Task description: Given the entries that follow, write out exactly the lines starting at the one containing "a CaF2(111)/InF3(01-12) stack" and ending at the one containing "Sn7Pt2Ba3 (space group", both ends included, and only those.

****

# Learned estimates of DFT results (not simulated directly)

Within ML-r2SCAN+rVV10 with HSE06 band edges, DyCl3(001) with a cubic CdS(111)A overlayer (remark: 4f levels left out) is found to have a valence band step from DyCl3 to CdS of 2.60 eV.
glassy GaMgOxNy (Ga:Mg = 85:15, O:N = 79:21) was studied in ML-HSE06 hybrid DFT (remark: a learned potential made the glass), where its estimated E_gap (incl. tail states) equals 3.34 eV.
Within ML-r2SCAN meta-GGA, WMg in contact with a-ZrO2 (remark: a learned potential made the glass) is found to have an unrelaxed work of adhesion of 2.18 J m⁻².
Within ML-r2SCAN+rVV10, a Nb(110)/BaSe(100) stack (remark: this method failed a lab check) is found to have a work of interfacial separation of 1.11 J m⁻².
Within ML-HSE06 hybrid DFT, O-site N (NO) in MgCa2BaSi2O8 (space group P-3, no. 147) (remark: further charges may be stable) is found to have a (0/-1) CTL above the VBM of 2.52 eV.
a CaF2(111)/InF3(01-12) stack was studied in ML-r2SCAN+rVV10 (remark: this method failed a lab check), where its work of interfacial separation equals 0.88 J m⁻².
Within ML-r2SCAN meta-GGA, MgSrF4 (space group P2_1/c, no. 14) is found to have a conduction-band effective mass of 0.54 mₑ.
Within ML-HSE06 hybrid DFT, Mg5O4I2 (space group Ibam) is found to have an estimated bandgap of 3.91 eV.
Sn7Pt2Ba3 (space group Cmmm, no. 65) was studied in ML-r2SCAN meta-GGA, where its estimated bandgap equals 0.00 eV.
The Ba vacancy (VBa) in Ta2Ba3S8 (space group P2_1/m, no. 11) was studied in ML-r2SCAN+rVV10 with HSE06 band edges (remark: further charges may be stable), where its (+1/0) CTL above the VBM equals 0.45 eV.
Sb-site Si (SiSb) in Ag3SbSe2S2 (space group C2, no. 5) was studied in ML-HSE06 hybrid DFT (remark: further charges may be stable), where its (0/-1) CTL above the VBM equals 0.07 eV.
GaSiTe (space group R-3m, no. 166) was studied in ML-DD-RSH-CAM with spin-orbit coupling, where its estimated bandgap equals 1.20 eV.
Within ML-DFT (PBEsol), Y7SnN7 (space group R3) is found to have a ρ(300 K) of 44.7 uOhm cm.
non-crystalline Mn0.42Hf0.27C0.31 was studied in ML-r2SCAN meta-GGA (remark: a learned potential made the glass), where its mass density equals 9.46 g/cc.
Within ML-r2SCAN with HSE06's shift, amorphous Ge20Sn18B5Te57 (remark: a learned potential made the glass; this method failed a lab check) is found to have an estimated optical band gap (Tauc) of 0.43 eV.
Ir4Sn13Ag18Al4 (space group Fm-3m, no. 225) was studied in ML-r2SCAN meta-GGA, where its plasma frequency equals 3.40 eV.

Ga2Sb2C4N2H16Se7 (C2/c, no. 15) was studied in ML-HSE06, where its predicted least direct gap equals 3.03 eV. A N atom occupying an O lattice site in GaLaO6Po (P-31c, no. 163) was studied in ML-r²SCAN with HSE06 band edges (remark: further charges may be stable), where its transition level below conduction band (0/-1) equals 1.11 eV.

Estimates, from a fitted model

# ML-estimated volume modulus [GPa]; ML-estimated volume per atom [Å^3]; ML-estimated Young's modulus [GPa]; ML-estimated linear thermal expansion coefficient [10⁻⁶/K]; ML-estimated thermal conductivity [W/(m K)]
NaCo(SiO₃)₂: 120 10.41 172 10.0 5.4
Sr2Zn2CuO5: 113 13.04 140 12.3 3.0
Pr₂Fe₁₂As₇: 119 14.55 142 15.5 2.7
NdGa0.4Sn1.6 (space group P6/mmm): 62 26.2 89 15.0 11
GdCuO₃: 158 11.28 177 10.7 6.0
NbCoB₃: 276 8.78 469 7.6 34
CrSnTe₃: 33.2 28.8 41.0 12.7 1.2
Nb₀.₇₉Ni₀.₂₁B₂: 269 8.94 480 7.1 42
Ga₁.₉In₀.₁S₃: 45.4 21.7 63 9.1 2.1
Co3Cl2P4O14: 65 12.63 94 12.5 3.2
Ba₂Se₀.₄N₀.₆: 21.7 36.7 23.6 21.1 1.4
SrSm₆Zr₇O₂₄: 167 13.58 221 8.8 1.8
hexagonal Fe₂GaC (space group P6₃/mmc): 180 10.79 220 11.8 14
Na6Ta5O6F19: 41.8 13.85 54 18.5 1.4
Na₂Cd₃GeAs₂P₂: 47.1 23.2 58 16.1 1.5
Tb₀.₂₅Ti₀.₇₅Ba₂: 13.4 45.0 17.7 20.2 1.6
cubic Mn₂.₄₃Fe₀.₄₇Ca₀.₁₂Al₁.₂₈₇Y₀.₆₉₃Si₃O₁₂ (space group Ia3̄d): 172 10.45 214 6.0 3.5
Ag₅Ge₂: 94 17.21 77 21.9 33
cubic Cu₂Hg₂SeF₆ (space group Fd3̄m): 60 14.67 47.2 19.5 0.68
Co2.02Mo1.0222W0.0538Al0.904: 220 12.72 240 9.6 20
Cr4InAgO8: 186 11.18 163 5.9 5.0
MnInMg: 54 19.87 76 19.9 12
TiGeO₄: 215 10.06 262 6.9 5.0
Cr₂GeO₄: 133 11.15 170 8.4 3.6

Im-3m Li(110) on Im-3m W(110) by ML-r²SCAN+rVV10 (remark: this method failed a lab check) → separation work 2.36 J/m2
Estimates from a network trained on simulations for materials that may not exist.

## CaSc2MgO5 (I4/mcm), Al on Mg's site, in the growth that favours it most
ML-r2SCAN with HSE06 band edges results
remark: further charges may be stable
defect formation energy at mid-gap: -1.42 eV

## Cs2Ni3Te4 (cesium nickel telluride) (P6_3/mmc), substitutional F impurity at the Te site, under the most favorable growth conditions for the defect
ML-r2SCAN+rVV10 with HSE06 band edges results
remark: further charges may be stable
defect formation energy at mid-gap: 1.99 eV

## bismuth oxytelluride (Bi2O2Te) (I4/mmm), S interstitial
an ML model of the study of a defect (r2SCAN, against HSE06's band edges) results
remark: further charges may be stable
E_f(defect) at EF = (EV + EC)/2 for the most favorable chemical potentials: 2.11 eV

## Tl3Pm2ErTe6 (C2/m), Te vacancy, in the growth that favours it most
ML-r2SCAN+rVV10 with HSE06 band edges results
remark: further charges may be stable
defect formation energy at mid-gap: 2.70 eV

## S7Sb2Sr3 (C2/c), Sr-site vacancy, under the most favorable growth conditions for the defect
ML-r2SCAN+rVV10 with HSE06 band edges results
remark: further charges may be stable
defect formation energy at mid-gap: 1.31 eV

## Ba2EuTaO6 (barium europium tantalum oxide) (I4/m), Cu interstitial
an ML model of the study of a defect (r2SCAN, against HSE06's band edges) results
remark: further charges may be stable
E_f(defect) at EF = (EV + EC)/2 for the most favorable chemical potentials: 2.38 eV

## hafnium disulfide (HfS2) (P-3m1), substitutional F impurity at the S site, under the most favorable growth conditions for the defect
ML-r2SCAN+rVV10 with HSE06 band edges results
remark: further charges may be stable
defect formation energy at mid-gap: 0.22 eV

## CaSnSb2 (calcium tin antimonide) (I-42d), interstitial Sb, under the most favorable growth conditions for the defect
ML-r2SCAN+rVV10 with HSE06 band edges results
remark: further charges may be stable
defect formation energy at mid-gap: 1.05 eV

Formula & Method & Estimated first layer's gap [eV] \\
\hline
junction between InₓGa₁₋ₓP (x = 0.5) and Al₀.₄₃₇₅Ga₀.₅₆₂₅As₀.₁₈₇₅P₀.₈₁₂₅ on InP(001) & ML-HSE06 + SOC & 1.37 \\
junction between InₓGa₁₋ₓAs (x = 0.875) and CdS on Si(001) & ML-HSE06 + SOC & 0.333 \\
* α-spodumene (LiAlSi2O6), Mg_Li, in the growth that favours it most: ML-r²SCAN with HSE06 band edges (remark: further charges may be stable) ΔE_f(q = +1) with the Fermi energy at the VBM -4.01 eV
* α-hafnium molybdate, Nb_Hf, in the growth that favours it most: ML-r²SCAN+rVV10 with HSE06 band edges (remark: further charges may be stable) ΔE_f(q = +1) with the Fermi energy at the VBM -1.87 eV
* hexagonal magnesium selenide (P6_3/mmc), Al_Mg, in the growth that favours it most: ML-r²SCAN+rVV10 with HSE06 band edges (remark: further charges may be stable) ΔE_f(q = +1) with the Fermi energy at the VBM -1.15 eV
* Tl2SrSe2 (R-3m), N on Se's site, in the growth that favours it most: ML-r²SCAN with HSE06 band edges (remark: further charges may be stable) ΔE_f(q = +1) with the Fermi energy at the VBM 4.00 eV
* orthorhombic La2CuGaSe5 (Cmc2_1), Zr_La, in the growth that favours it most: ML-r²SCAN+rVV10 with HSE06 band edges (remark: further charges may be stable) ΔE_f(q = +1) with the Fermi energy at the VBM 0.62 eV
* orthorhombic BaLaAuTeSe2 (Cmcm), F_Te, in the growth that favours it most: ML-r²SCAN+rVV10 with HSE06 band edges (remark: further charges may be stable) ΔE_f(q = +1) with the Fermi energy at the VBM 1.24 eV
* BaGe2Sb2 (P42mc), Sb vacancy, in the growth that favours it most: ML-r²SCAN+rVV10 with HSE06 band edges (remark: further charges may be stable) ΔE_f(q = +1) with the Fermi energy at the VBM 1.54 eV
* monoclinic RhSnS (P2_1/c), Cl_S, in the growth that favours it most: ML-r²SCAN with HSE06 band edges (remark: further charges may be stable) ΔE_f(q = +1) with the Fermi energy at the VBM 0.85 eV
Output of a DFT surrogate for real and hypothetical materials (not first-principles results):

1. Ca3Ni8Pd (space group R-3m): ML-r2SCAN modulus of rigidity (G) 53 GPa
2. Hf2Si on CdSe(10-10): ML-r2SCAN interfacial energy 0.22 J/m²
3. Cd$_{4}$Te$_{3}$S (space group Pnma, No. 62): ML-HSEsol static relative permittivity 10.0
4. CaLuCuSe$_{3}$ (space group R$\bar{3}$c, No. 167): ML-r2SCAN+rVV10 (remark: without LO-TO splitting) maximum zone-center phonon frequency (no LO-TO splitting) 217 cm^-1
5. Si2MoO6 (space group C2/c): ML-r2SCAN+U+rVV10, with HSE06's ε∞ static relative permittivity 7.9
6. RhGe2 (space group P-1), (001) surface: an ML model of the study of adsorption in HSE06 (starting from r2SCAN's structures) adsorption energy E$_{ads}$ of Cl at the HSE06 level -0.67 eV
7. Ba$_{2}$GaSi$_{2}$O$_{7}$Cl (space group P4bm, No. 100): ML-HSE06 modulus of rigidity (G) 43.4 GPa
8. CdMg$_{3}$Se$_{4}$ (space group P$\bar{4}$3m, No. 215), neutral V$_\text{Se}$, under selenium-rich conditions: ML-r2SCAN+rVV10 formation enthalpy 3.81 eV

orthorhombic intermetallic MoGa2 (No. 70) / ML-r2SCAN / bulk modulus: 160 GPa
# Predictions of a model fitted to DFT for possibly hypothetical materials

ML-r2SCAN+rVV10 gives cubic TbHg (111) deposited on cubic NbO (100), lattice match 2 a contact potential difference Φ(TbHg) − Φ(NbO) of 0.09 eV.

ML-r2SCAN+rVV10 predicts that R-3c Ni3C(01-12) on Pm-3m PdAl(110) has a contact potential difference Φ(Ni3C) − Φ(PdAl) of -0.18 eV.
amorphous Hf60Si40 oxynitride with 27% N by ML-DFT (r2SCAN) (remark: a learned potential made the glass) -> low-frequency dielectric constant 14.1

# Output of a DFT surrogate for materials that may not exist (not calculations)

According to ML-r²SCAN, the (210) surface of zinc indate (ZnIn2O4) (space group P4_122) has a γ_surf of 1.29 J/m2.

According to ML-r²SCAN+rVV10, a (11-1)-oriented CaGeS3 surface (space group C2/m) has a γ_surf of 0.41 J/m2.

# Machine-learning estimates (not calculations)

[ML-r2SCAN+U] orthorhombic V(AsO₄)F (space group P2₁2₁2₁, No. 19), absolute temperature 300 K: lattice thermal conductivity without isotope scattering = 4.6 W m-1 K-1
[ML-r2SCAN+U] monoclinic ZrAlCrF₆ (space group C2, No. 5), absolute temperature 300 K: lattice thermal conductivity without isotope scattering = 1.91 W m-1 K-1
[ML-r²SCAN] triclinic CaMo₃Se₄ (space group P-1, No. 2), temperature: 300: average LTC at 300 K excluding isotope scattering, from r2SCAN Boltzmann transport calculations = 1.67 W m-1 K-1
[ML-r²SCAN] monoclinic BaZrGeO₅ (space group C2/c, No. 15): average LTC at 300 K excluding isotope scattering, from r2SCAN Boltzmann transport calculations = 2.96 W m-1 K-1
[ML-r²SCAN] tetragonal AgInGeS₄ (space group I-4, No. 82), absolute temperature 300 K: lattice thermal conductivity without isotope scattering = 2.06 W m-1 K-1
[ML-r²SCAN] monoclinic Cu₈Ga₇AlO₁₆ (space group C2/m, No. 12): average LTC at 300 K excluding isotope scattering, from r2SCAN Boltzmann transport calculations = 21.4 W m-1 K-1
[ML-r²SCAN] monoclinic ZrBe₈Ge₃N₈O₄ (space group Cc, No. 9): average LTC at 300 K excluding isotope scattering, from r2SCAN Boltzmann transport calculations = 26.1 W m-1 K-1
[ML-r²SCAN] MgTeO4 (space group P2/c): average LTC at 300 K excluding isotope scattering, from r2SCAN Boltzmann transport calculations = 13.1 W m-1 K-1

| Compound | Space group | Theory | Remark | Predicted electronic band gap [eV] |
|---|---|---|---|---|
| Nb₃SbTe₃ | P2₁/m, #11 | ML-HSE06 hybrid DFT | - | 0.00 |
| K3Al2(NO2)F10 | R-3 | ML-HSE06 hybrid DFT | - | 5.47 |
| CuSrWO₆ | P4₂nm, #102 | ML-HSE06 hybrid DFT | - | 1.24 |
| ScB₂C₆ | Amm2, #38 | ML-DD-RSH-CAM | - | 0.69 |
| CuHgZnBeInTe₅ | C2, #5 | ML-DD-RSH-CAM with spin-orbit coupling | - | 1.46 |
| Al₅BiP₄ | P2₁, #4 | ML-HSE06 hybrid DFT | - | 1.85 |
| RbAlP2S7 | C2 | ML-HSE06 hybrid DFT | - | 3.46 |
| SrGePb₃Se₉ | P2₁/c, #14 | ML-HSE06 hybrid DFT | - | 1.45 |
| CsRbPtS₂ | Imm2, #44 | ML-HSE06 hybrid DFT | - | 2.43 |
| Sm₃ScO₆ | R3̄, #148 | ML-HSE06 hybrid DFT | 4f levels left out | 5.87 |
| AlZn₂Pd | R3, #146 | ML-HSE06 hybrid DFT | - | 0.00 |
| Sc2O2(SO4) | C2/c | ML-HSE06 hybrid DFT | - | 6.26 |
| Cs₂MnMo₃O₁₂ | P1, #1 | ML-HSE06 hybrid DFT | - | 3.17 |
| BiNiSr2O6 | P312 | ML-HSE06 hybrid DFT | - | 1.97 |
| SrZn₂MoN₄ | P2₁3, #198 | ML-HSE06 hybrid DFT | - | 3.25 |
| LiAc₂NaO₄ | P4/mmm, #123 | ML-DD-r2SCANH with spin-orbit coupling | - | 4.03 |
| C9Na3AuBa4F2N2 | P-1 | ML-HSE06 hybrid DFT | - | 2.09 |
| Rb2PdP2 | Cmcm | ML-HSE06 hybrid DFT | - | 1.73 |
| BePtBr6 | P-1 | ML-HSE06 hybrid DFT | - | 2.29 |
| PdSO₃ (palladium sulfite) | P2₁/m, #11 | ML-HSE06 hybrid DFT | - | 2.70 |
| BaSn2F10 | C2/c | ML-HSE06 hybrid DFT | - | 6.97 |
| Sr₃MgPa₂N₆ | C2/m, #12 | ML-HSE06 hybrid DFT | - | 2.26 |
| Mn6NiSn4Mo6O34 | Ima2 | ML-HSE06 hybrid DFT | - | 1.72 |
| CuHg2InSe4 | Cm | ML-HSE06+D3 | - | 0.11 |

****

Your solution:
a CaF2(111)/InF3(01-12) stack was studied in ML-r2SCAN+rVV10 (remark: this method failed a lab check), where its work of interfacial separation equals 0.88 J m⁻².
Within ML-r2SCAN meta-GGA, MgSrF4 (space group P2_1/c, no. 14) is found to have a conduction-band effective mass of 0.54 mₑ.
Within ML-HSE06 hybrid DFT, Mg5O4I2 (space group Ibam) is found to have an estimated bandgap of 3.91 eV.
Sn7Pt2Ba3 (space group Cmmm, no. 65) was studied in ML-r2SCAN meta-GGA, where its estimated bandgap equals 0.00 eV.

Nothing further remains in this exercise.